• **AIM OF THE TASK**
From the entries below, reproduce exactly the line containing "Within ML-r2SCAN with", the line containing "Sr7CaCr8O32 [P1] was", and every line in between, with nothing added.

═══ STORED DATA ═══

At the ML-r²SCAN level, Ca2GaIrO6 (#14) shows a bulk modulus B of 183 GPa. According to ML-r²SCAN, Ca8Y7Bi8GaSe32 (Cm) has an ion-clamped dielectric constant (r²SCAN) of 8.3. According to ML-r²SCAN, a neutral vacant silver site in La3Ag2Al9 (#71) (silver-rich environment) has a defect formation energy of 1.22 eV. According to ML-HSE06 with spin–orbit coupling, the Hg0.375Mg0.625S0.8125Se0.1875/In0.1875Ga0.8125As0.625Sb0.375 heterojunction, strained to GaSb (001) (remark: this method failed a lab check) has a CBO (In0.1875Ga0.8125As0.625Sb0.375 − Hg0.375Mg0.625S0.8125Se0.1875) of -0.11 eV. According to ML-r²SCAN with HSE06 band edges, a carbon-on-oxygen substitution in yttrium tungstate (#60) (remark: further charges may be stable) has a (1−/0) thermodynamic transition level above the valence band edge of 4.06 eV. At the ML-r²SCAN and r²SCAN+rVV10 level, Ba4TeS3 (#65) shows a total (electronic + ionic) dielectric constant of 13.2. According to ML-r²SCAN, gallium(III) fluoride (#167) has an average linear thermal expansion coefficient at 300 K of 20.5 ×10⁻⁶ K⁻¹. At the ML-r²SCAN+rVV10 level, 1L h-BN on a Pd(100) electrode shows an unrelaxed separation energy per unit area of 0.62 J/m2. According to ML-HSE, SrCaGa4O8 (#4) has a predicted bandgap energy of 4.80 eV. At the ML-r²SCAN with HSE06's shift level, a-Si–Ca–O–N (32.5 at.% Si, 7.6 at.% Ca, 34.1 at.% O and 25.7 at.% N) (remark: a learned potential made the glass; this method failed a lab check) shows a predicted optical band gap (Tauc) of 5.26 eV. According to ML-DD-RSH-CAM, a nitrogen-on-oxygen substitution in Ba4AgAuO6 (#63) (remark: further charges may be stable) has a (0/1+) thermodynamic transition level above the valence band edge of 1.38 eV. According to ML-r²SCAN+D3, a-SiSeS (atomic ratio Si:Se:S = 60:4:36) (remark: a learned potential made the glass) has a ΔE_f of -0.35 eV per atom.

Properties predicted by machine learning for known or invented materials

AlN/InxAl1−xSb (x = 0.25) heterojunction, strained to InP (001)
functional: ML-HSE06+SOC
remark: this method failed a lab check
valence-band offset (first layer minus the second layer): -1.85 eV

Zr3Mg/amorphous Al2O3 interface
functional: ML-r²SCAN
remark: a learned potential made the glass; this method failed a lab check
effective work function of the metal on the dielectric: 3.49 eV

═══
═══ STORED DATA ═══

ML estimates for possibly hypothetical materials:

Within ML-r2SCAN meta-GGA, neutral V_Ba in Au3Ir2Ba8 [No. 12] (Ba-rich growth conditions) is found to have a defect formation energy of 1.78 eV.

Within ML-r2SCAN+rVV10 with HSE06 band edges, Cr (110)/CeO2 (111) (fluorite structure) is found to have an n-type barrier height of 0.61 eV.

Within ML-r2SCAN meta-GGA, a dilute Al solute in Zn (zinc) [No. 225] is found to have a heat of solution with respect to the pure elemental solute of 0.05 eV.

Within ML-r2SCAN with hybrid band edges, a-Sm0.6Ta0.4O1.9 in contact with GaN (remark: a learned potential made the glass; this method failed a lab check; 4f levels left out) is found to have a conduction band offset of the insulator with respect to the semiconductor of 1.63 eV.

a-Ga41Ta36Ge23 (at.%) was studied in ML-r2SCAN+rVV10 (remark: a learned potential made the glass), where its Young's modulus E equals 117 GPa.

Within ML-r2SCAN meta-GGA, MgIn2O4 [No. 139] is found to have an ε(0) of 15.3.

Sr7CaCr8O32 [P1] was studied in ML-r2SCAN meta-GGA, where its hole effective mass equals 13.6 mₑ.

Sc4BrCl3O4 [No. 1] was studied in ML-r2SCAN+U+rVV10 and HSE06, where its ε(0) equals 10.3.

═══

• **OUTPUT**
Within ML-r2SCAN with hybrid band edges, a-Sm0.6Ta0.4O1.9 in contact with GaN (remark: a learned potential made the glass; this method failed a lab check; 4f levels left out) is found to have a conduction band offset of the insulator with respect to the semiconductor of 1.63 eV.

a-Ga41Ta36Ge23 (at.%) was studied in ML-r2SCAN+rVV10 (remark: a learned potential made the glass), where its Young's modulus E equals 117 GPa.

Within ML-r2SCAN meta-GGA, MgIn2O4 [No. 139] is found to have an ε(0) of 15.3.

Sr7CaCr8O32 [P1] was studied in ML-r2SCAN meta-GGA, where its hole effective mass equals 13.6 mₑ.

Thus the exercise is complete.